- _WHAT TO WORK ON_:
Look through the records, and wherever the string "heat" turns up, copy out that line.

- _DATASET RECORDS_:
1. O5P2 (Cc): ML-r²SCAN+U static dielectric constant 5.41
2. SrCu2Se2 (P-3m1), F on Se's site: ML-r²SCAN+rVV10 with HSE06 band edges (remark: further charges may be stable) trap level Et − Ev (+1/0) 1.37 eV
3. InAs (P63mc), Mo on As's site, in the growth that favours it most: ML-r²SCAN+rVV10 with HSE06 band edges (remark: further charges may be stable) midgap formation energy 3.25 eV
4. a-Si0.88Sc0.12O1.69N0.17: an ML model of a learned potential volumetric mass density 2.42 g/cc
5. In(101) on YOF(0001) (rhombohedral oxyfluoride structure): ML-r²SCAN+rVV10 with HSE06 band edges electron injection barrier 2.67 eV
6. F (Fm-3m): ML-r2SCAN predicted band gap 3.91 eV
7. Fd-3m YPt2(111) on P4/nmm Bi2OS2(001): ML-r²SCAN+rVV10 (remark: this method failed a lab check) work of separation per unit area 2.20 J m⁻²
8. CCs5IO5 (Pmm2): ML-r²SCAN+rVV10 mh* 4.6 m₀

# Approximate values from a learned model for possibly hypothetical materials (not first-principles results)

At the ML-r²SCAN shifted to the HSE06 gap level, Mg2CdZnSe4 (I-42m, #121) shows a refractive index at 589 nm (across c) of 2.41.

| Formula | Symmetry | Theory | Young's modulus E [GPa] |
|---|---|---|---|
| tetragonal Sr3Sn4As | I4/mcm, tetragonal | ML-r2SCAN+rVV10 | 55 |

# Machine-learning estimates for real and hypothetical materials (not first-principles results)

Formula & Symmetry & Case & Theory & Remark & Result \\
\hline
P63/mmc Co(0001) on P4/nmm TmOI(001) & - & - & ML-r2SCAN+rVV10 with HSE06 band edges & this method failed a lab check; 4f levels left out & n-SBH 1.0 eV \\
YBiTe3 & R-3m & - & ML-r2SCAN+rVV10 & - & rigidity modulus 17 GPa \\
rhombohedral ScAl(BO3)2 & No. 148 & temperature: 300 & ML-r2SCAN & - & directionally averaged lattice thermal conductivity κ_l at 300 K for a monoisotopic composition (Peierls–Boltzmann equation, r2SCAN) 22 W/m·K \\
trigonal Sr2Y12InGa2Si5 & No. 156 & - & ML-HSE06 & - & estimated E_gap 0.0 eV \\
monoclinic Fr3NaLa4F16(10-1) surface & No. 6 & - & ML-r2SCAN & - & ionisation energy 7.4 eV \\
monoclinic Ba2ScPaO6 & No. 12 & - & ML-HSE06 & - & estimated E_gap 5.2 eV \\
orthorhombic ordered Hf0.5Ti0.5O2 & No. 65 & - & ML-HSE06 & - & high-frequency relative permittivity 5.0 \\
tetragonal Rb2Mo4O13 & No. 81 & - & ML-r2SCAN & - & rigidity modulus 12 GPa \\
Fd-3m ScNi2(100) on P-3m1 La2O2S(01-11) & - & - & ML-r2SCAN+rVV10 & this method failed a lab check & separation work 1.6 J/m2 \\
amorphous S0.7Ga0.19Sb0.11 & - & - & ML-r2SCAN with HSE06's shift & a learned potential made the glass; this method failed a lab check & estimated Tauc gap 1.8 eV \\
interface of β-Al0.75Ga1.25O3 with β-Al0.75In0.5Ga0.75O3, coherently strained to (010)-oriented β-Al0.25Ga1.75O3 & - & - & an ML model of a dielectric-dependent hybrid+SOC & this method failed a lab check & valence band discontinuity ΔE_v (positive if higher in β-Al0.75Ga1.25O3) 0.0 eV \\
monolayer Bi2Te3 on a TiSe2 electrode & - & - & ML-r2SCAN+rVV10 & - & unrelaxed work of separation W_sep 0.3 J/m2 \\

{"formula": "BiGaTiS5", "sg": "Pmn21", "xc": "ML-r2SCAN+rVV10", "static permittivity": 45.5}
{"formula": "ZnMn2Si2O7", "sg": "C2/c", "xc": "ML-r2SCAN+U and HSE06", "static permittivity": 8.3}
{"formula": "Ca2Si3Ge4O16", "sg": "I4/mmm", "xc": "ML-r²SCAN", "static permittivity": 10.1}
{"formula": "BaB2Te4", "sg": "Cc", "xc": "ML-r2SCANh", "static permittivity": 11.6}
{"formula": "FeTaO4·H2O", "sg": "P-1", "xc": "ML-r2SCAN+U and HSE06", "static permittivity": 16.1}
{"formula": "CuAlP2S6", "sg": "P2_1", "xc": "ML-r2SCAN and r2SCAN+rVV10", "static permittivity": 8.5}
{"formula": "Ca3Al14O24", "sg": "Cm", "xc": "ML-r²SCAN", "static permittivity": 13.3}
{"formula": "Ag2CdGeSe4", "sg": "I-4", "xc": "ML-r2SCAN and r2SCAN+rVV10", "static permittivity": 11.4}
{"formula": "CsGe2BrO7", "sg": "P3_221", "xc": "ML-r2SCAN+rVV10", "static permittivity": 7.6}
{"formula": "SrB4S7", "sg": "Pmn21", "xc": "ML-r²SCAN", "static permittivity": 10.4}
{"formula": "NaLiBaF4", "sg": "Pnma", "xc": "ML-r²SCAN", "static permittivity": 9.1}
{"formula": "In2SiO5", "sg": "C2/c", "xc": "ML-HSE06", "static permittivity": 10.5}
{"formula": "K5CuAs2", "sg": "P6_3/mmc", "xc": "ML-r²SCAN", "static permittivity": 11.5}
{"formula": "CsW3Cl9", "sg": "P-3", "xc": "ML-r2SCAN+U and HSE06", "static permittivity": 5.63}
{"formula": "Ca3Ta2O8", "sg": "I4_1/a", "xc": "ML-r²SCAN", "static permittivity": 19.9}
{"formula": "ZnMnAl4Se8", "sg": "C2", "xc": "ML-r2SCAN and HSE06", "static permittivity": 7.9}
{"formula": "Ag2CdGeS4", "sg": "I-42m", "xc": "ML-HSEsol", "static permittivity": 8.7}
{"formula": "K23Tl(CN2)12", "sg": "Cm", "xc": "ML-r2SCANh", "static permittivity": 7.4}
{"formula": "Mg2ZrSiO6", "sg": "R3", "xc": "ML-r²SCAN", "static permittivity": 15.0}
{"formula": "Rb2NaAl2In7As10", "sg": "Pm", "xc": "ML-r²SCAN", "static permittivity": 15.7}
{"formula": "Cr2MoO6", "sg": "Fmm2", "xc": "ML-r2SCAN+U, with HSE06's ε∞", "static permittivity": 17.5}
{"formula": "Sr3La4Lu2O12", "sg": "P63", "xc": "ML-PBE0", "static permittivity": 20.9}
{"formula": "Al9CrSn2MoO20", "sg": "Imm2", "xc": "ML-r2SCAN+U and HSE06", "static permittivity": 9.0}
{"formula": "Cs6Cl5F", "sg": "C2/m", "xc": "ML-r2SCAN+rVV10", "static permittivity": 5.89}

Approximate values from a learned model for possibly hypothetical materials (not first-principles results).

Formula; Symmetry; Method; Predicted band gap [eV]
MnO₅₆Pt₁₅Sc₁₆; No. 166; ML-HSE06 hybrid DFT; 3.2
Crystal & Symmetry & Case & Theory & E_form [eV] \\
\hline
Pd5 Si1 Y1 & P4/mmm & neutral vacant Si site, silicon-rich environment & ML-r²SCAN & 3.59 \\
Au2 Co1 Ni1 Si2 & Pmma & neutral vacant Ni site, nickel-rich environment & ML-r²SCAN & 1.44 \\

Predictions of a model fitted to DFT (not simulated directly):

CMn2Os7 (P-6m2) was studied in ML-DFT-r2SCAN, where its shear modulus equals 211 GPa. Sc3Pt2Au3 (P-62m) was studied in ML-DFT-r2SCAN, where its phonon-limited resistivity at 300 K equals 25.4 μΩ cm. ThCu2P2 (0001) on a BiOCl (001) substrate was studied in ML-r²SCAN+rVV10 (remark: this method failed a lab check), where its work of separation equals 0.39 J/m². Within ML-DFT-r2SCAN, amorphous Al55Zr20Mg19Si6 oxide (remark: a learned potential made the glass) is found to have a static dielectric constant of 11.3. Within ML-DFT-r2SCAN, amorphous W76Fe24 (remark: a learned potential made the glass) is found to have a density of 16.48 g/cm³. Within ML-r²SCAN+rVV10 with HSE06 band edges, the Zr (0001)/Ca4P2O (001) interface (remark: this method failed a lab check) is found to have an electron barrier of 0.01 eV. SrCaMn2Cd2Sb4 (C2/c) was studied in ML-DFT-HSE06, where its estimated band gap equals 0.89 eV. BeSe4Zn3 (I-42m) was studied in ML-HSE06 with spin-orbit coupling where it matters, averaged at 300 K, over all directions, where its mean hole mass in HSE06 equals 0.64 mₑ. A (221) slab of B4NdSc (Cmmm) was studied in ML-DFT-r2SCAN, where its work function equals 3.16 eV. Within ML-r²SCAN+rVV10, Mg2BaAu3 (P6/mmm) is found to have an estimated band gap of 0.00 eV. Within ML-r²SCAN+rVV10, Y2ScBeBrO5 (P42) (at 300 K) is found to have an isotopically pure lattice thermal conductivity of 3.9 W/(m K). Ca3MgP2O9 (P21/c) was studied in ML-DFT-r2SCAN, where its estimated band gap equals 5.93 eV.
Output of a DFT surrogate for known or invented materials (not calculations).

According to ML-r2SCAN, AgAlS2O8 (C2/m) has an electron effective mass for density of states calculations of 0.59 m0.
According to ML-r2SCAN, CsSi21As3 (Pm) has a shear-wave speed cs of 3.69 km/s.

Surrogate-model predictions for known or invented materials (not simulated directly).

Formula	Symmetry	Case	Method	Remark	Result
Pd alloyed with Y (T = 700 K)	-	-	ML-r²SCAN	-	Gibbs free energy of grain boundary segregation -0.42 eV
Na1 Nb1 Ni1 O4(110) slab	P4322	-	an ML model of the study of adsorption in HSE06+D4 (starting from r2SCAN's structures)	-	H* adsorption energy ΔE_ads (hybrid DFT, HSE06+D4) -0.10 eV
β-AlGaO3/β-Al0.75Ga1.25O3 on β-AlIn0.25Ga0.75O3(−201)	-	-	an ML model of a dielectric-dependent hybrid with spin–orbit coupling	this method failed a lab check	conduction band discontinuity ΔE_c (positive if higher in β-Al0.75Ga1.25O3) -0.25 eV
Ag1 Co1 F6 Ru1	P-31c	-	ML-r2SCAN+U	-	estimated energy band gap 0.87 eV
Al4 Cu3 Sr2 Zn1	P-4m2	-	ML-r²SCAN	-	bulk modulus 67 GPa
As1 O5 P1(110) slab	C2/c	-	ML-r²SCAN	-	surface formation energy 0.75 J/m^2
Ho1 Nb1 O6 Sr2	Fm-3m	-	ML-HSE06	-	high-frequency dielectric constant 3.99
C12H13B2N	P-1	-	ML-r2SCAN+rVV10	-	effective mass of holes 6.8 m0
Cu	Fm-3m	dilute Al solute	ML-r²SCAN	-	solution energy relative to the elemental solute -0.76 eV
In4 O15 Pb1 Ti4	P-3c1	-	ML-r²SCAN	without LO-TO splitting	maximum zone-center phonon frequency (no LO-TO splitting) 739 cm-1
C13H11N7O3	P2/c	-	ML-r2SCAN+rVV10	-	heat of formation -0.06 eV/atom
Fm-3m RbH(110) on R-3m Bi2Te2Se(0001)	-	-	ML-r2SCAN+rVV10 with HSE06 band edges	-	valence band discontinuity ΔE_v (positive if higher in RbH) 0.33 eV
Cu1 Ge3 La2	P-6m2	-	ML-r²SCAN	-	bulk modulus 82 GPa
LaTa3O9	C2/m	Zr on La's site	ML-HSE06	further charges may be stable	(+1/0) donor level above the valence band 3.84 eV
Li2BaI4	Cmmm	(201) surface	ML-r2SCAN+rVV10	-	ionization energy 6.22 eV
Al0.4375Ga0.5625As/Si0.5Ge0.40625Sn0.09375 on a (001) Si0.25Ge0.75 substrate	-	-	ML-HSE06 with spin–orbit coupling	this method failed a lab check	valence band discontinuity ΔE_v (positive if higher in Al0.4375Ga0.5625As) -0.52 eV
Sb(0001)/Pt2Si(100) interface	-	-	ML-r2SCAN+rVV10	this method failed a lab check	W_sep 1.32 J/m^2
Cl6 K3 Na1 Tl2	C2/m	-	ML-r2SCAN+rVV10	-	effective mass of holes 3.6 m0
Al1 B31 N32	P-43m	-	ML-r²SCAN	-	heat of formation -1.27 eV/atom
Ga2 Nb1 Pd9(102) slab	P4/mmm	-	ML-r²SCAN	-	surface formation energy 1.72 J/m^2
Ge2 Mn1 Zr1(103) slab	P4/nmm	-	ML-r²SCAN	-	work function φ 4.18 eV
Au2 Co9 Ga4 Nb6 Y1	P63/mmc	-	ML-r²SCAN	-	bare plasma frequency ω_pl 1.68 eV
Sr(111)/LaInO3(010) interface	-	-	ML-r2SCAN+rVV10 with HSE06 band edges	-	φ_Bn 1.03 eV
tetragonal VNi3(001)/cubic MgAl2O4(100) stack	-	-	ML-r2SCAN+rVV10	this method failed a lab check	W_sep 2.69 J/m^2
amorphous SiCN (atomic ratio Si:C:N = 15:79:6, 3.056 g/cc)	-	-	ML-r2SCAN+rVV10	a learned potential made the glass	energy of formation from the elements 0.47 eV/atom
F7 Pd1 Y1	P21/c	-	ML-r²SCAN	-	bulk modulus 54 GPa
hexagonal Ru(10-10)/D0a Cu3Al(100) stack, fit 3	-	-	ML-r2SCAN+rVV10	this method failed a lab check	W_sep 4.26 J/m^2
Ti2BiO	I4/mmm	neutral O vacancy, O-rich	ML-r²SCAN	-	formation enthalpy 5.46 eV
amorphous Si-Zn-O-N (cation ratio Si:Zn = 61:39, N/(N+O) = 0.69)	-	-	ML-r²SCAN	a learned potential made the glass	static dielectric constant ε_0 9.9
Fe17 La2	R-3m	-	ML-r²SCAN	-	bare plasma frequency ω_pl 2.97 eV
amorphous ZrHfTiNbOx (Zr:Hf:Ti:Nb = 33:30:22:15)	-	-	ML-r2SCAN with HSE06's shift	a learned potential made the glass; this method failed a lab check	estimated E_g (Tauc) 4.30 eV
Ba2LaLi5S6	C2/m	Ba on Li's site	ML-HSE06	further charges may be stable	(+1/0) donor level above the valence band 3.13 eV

- _SOLUTION FOR THIS TASK_:
C13H11N7O3	P2/c	-	ML-r2SCAN+rVV10	-	heat of formation -0.06 eV/atom
Al1 B31 N32	P-43m	-	ML-r²SCAN	-	heat of formation -1.27 eV/atom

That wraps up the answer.